▶ _Required action_:
Using the listing below, copy exactly the lines from the one containing "Formula, Case, Theory, Remark, IR" to the one containing "α-cristobalite SiO2(101) with", both lines included, and no others.

▶ _Task data_:

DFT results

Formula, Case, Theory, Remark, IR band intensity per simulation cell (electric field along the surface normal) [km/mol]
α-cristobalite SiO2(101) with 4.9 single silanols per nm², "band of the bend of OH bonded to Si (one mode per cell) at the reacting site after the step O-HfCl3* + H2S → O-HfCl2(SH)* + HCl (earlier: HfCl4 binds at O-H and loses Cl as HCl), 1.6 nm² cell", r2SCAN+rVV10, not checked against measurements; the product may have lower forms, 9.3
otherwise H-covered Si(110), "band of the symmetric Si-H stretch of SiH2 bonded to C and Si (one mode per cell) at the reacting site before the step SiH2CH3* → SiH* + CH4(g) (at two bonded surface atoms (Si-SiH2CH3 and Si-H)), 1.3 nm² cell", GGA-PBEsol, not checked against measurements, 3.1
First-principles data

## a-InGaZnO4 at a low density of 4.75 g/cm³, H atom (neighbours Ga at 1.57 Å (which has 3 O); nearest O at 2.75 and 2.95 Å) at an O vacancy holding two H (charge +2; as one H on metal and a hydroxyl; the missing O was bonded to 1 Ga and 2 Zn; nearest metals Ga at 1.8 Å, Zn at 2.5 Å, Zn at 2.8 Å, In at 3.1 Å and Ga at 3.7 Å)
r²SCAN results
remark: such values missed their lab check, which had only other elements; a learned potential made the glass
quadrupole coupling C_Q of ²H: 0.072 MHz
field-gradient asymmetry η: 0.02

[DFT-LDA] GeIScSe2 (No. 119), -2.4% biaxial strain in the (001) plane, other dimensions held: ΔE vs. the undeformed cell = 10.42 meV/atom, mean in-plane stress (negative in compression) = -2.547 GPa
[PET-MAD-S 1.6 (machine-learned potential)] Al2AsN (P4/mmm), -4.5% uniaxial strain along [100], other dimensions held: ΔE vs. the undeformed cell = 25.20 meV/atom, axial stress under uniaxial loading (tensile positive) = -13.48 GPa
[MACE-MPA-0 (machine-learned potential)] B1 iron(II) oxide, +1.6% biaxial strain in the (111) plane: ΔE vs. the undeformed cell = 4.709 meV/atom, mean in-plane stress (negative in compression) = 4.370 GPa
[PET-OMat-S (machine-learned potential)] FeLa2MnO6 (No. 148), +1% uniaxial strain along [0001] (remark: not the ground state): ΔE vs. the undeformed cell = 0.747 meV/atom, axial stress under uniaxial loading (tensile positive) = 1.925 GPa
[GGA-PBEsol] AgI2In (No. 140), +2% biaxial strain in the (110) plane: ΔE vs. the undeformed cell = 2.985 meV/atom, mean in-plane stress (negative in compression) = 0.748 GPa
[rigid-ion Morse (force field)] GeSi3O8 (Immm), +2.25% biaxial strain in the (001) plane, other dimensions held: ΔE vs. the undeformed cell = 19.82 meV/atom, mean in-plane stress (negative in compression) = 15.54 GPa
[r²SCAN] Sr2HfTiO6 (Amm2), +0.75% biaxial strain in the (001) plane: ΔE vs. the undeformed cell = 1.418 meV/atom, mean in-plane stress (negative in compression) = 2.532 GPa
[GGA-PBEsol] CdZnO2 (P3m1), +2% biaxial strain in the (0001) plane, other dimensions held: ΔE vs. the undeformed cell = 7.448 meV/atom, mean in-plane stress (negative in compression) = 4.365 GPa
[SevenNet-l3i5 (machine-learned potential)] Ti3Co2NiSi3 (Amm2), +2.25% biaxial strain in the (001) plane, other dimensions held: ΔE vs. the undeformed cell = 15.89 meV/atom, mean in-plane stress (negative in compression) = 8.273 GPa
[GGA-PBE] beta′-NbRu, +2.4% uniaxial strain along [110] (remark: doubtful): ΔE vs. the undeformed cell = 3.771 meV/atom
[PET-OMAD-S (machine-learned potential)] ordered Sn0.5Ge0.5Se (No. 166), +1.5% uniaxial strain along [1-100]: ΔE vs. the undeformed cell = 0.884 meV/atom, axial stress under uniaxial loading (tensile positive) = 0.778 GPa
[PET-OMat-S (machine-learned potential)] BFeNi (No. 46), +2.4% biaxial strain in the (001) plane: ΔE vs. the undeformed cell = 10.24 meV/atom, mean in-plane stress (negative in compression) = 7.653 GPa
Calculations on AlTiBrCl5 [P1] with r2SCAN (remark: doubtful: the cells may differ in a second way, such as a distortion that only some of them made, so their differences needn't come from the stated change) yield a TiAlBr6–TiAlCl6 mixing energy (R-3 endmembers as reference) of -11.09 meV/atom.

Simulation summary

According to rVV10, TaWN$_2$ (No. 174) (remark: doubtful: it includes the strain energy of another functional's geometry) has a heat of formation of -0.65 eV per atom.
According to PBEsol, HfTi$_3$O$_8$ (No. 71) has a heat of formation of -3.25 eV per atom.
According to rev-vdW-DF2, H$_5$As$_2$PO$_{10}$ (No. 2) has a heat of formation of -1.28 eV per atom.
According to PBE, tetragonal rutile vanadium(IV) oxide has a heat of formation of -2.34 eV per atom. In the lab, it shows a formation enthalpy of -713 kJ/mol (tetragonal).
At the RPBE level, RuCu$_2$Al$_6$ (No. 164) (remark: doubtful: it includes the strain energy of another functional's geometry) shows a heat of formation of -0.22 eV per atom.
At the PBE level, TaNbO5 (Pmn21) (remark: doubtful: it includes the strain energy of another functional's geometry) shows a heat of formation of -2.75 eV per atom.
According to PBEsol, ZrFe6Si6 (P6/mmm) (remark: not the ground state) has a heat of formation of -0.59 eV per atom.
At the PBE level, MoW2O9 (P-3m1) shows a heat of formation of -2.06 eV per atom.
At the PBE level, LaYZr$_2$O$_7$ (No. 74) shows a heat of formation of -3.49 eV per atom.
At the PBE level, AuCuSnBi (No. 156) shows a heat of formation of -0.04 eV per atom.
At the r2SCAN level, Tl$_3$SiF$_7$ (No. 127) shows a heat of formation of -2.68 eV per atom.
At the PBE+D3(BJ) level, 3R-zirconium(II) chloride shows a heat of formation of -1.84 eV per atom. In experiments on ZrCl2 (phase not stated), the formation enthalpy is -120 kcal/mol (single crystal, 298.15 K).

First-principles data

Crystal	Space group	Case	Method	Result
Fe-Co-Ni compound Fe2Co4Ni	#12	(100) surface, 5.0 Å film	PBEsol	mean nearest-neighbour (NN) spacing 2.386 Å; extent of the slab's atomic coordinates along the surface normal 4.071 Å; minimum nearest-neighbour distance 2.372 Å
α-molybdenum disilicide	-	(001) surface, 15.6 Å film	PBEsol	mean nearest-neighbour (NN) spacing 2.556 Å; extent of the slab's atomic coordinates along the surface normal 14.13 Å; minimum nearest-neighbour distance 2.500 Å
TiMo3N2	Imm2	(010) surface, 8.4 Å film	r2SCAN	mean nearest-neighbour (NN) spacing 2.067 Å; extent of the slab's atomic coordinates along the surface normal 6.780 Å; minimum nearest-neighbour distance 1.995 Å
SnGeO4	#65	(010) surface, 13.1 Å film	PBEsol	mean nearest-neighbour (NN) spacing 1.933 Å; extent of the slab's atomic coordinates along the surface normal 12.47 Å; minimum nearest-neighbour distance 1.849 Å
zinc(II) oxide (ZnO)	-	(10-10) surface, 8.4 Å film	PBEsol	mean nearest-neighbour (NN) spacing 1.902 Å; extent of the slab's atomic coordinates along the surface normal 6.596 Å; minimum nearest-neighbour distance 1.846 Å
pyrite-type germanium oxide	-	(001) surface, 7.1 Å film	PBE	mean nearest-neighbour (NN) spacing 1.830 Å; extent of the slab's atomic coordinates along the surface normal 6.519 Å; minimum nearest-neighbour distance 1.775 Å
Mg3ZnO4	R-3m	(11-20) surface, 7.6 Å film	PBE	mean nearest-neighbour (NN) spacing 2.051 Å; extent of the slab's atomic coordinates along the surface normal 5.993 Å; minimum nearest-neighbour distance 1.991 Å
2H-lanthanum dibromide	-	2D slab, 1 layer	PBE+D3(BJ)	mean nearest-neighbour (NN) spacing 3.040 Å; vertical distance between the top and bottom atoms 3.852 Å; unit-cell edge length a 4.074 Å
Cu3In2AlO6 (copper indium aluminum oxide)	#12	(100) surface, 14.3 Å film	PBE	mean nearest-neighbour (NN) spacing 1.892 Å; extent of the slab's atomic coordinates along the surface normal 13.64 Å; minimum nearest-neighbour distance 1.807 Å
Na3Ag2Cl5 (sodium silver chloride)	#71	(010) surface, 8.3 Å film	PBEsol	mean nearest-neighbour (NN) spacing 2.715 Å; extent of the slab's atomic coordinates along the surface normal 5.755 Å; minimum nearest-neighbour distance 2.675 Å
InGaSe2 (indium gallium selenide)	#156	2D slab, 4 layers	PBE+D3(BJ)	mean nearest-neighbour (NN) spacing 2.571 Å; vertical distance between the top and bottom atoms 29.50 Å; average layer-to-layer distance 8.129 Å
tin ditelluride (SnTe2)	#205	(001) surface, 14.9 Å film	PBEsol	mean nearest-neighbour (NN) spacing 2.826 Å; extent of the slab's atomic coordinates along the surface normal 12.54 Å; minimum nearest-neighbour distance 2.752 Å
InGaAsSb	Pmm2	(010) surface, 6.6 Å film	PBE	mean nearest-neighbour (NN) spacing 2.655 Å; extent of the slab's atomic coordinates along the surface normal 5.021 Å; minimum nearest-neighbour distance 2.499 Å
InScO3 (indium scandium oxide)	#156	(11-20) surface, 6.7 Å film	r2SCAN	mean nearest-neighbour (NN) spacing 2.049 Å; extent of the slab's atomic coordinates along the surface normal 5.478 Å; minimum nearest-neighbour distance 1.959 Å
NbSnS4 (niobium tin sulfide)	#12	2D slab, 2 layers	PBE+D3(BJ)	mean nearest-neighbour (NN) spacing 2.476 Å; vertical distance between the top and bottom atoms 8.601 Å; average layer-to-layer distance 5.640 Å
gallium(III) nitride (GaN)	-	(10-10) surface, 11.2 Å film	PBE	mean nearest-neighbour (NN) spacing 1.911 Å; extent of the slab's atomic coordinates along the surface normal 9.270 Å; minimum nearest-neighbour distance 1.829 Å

▶ _Response_:
Formula, Case, Theory, Remark, IR band intensity per simulation cell (electric field along the surface normal) [km/mol]
α-cristobalite SiO2(101) with 4.9 single silanols per nm², "band of the bend of OH bonded to Si (one mode per cell) at the reacting site after the step O-HfCl3* + H2S → O-HfCl2(SH)* + HCl (earlier: HfCl4 binds at O-H and loses Cl as HCl), 1.6 nm² cell", r2SCAN+rVV10, not checked against measurements; the product may have lower forms, 9.3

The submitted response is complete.